### What to produce
Find the line holding "ML-r2SCAN+rVV10 with HSE06 band edges run on Pm-3m" in the entries below. Give it again exactly, along with every line after it up to and including the line holding "ML-r2SCAN+rVV10 with HSE06 band edges run on P6/mmm".

### Records for the task
□ □ □

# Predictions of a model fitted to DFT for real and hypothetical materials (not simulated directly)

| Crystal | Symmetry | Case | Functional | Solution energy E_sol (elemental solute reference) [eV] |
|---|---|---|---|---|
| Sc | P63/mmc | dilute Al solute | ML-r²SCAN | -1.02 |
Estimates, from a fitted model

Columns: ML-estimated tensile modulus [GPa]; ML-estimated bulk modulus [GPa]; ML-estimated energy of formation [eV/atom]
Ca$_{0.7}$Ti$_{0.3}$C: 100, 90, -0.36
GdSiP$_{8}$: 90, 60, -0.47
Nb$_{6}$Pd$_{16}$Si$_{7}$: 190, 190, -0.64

□ □ □

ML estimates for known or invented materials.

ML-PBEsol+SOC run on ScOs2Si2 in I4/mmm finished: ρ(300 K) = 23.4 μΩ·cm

□ □ □

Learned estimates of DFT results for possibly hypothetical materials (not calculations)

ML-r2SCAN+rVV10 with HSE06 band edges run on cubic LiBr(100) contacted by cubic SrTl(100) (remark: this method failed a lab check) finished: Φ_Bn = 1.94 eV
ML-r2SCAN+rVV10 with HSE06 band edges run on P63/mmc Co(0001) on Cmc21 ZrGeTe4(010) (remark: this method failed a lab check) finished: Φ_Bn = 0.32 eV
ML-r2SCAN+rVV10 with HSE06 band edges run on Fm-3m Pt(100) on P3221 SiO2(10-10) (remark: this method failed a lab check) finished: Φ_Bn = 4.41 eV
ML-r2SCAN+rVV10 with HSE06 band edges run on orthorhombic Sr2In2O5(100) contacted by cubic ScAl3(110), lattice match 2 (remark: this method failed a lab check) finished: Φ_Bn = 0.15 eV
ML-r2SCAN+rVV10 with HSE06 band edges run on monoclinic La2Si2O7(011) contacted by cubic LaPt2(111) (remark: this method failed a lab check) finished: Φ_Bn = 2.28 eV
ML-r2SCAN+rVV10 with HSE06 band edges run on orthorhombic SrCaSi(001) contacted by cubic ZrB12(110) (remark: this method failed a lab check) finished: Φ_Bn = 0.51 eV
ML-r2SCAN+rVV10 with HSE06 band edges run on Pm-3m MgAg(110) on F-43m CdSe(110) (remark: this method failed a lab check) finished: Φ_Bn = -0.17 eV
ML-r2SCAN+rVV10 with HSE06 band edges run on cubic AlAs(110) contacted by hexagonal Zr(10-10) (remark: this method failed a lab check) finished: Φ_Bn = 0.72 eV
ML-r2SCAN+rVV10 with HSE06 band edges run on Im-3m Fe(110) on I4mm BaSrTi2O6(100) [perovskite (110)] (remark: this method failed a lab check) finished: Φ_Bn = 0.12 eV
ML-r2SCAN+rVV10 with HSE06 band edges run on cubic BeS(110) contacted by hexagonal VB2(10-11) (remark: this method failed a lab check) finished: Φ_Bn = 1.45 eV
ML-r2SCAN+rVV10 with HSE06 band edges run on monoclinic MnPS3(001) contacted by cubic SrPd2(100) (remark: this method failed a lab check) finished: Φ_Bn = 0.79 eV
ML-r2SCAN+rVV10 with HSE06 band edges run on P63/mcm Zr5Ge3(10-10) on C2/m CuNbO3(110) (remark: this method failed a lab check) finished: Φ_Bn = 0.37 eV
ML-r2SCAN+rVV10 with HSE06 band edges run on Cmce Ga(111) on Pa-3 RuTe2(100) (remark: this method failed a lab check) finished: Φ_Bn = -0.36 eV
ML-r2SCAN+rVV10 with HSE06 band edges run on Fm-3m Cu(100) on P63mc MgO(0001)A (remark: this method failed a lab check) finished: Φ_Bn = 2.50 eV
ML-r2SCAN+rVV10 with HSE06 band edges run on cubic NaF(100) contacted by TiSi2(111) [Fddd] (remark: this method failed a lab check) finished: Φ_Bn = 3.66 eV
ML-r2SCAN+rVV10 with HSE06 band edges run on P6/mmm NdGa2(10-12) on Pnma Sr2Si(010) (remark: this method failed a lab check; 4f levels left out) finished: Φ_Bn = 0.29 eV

□ □ □

### Your response
ML-r2SCAN+rVV10 with HSE06 band edges run on Pm-3m MgAg(110) on F-43m CdSe(110) (remark: this method failed a lab check) finished: Φ_Bn = -0.17 eV
ML-r2SCAN+rVV10 with HSE06 band edges run on cubic AlAs(110) contacted by hexagonal Zr(10-10) (remark: this method failed a lab check) finished: Φ_Bn = 0.72 eV
ML-r2SCAN+rVV10 with HSE06 band edges run on Im-3m Fe(110) on I4mm BaSrTi2O6(100) [perovskite (110)] (remark: this method failed a lab check) finished: Φ_Bn = 0.12 eV
ML-r2SCAN+rVV10 with HSE06 band edges run on cubic BeS(110) contacted by hexagonal VB2(10-11) (remark: this method failed a lab check) finished: Φ_Bn = 1.45 eV
ML-r2SCAN+rVV10 with HSE06 band edges run on monoclinic MnPS3(001) contacted by cubic SrPd2(100) (remark: this method failed a lab check) finished: Φ_Bn = 0.79 eV
ML-r2SCAN+rVV10 with HSE06 band edges run on P63/mcm Zr5Ge3(10-10) on C2/m CuNbO3(110) (remark: this method failed a lab check) finished: Φ_Bn = 0.37 eV
ML-r2SCAN+rVV10 with HSE06 band edges run on Cmce Ga(111) on Pa-3 RuTe2(100) (remark: this method failed a lab check) finished: Φ_Bn = -0.36 eV
ML-r2SCAN+rVV10 with HSE06 band edges run on Fm-3m Cu(100) on P63mc MgO(0001)A (remark: this method failed a lab check) finished: Φ_Bn = 2.50 eV
ML-r2SCAN+rVV10 with HSE06 band edges run on cubic NaF(100) contacted by TiSi2(111) [Fddd] (remark: this method failed a lab check) finished: Φ_Bn = 3.66 eV
ML-r2SCAN+rVV10 with HSE06 band edges run on P6/mmm NdGa2(10-12) on Pnma Sr2Si(010) (remark: this method failed a lab check; 4f levels left out) finished: Φ_Bn = 0.29 eV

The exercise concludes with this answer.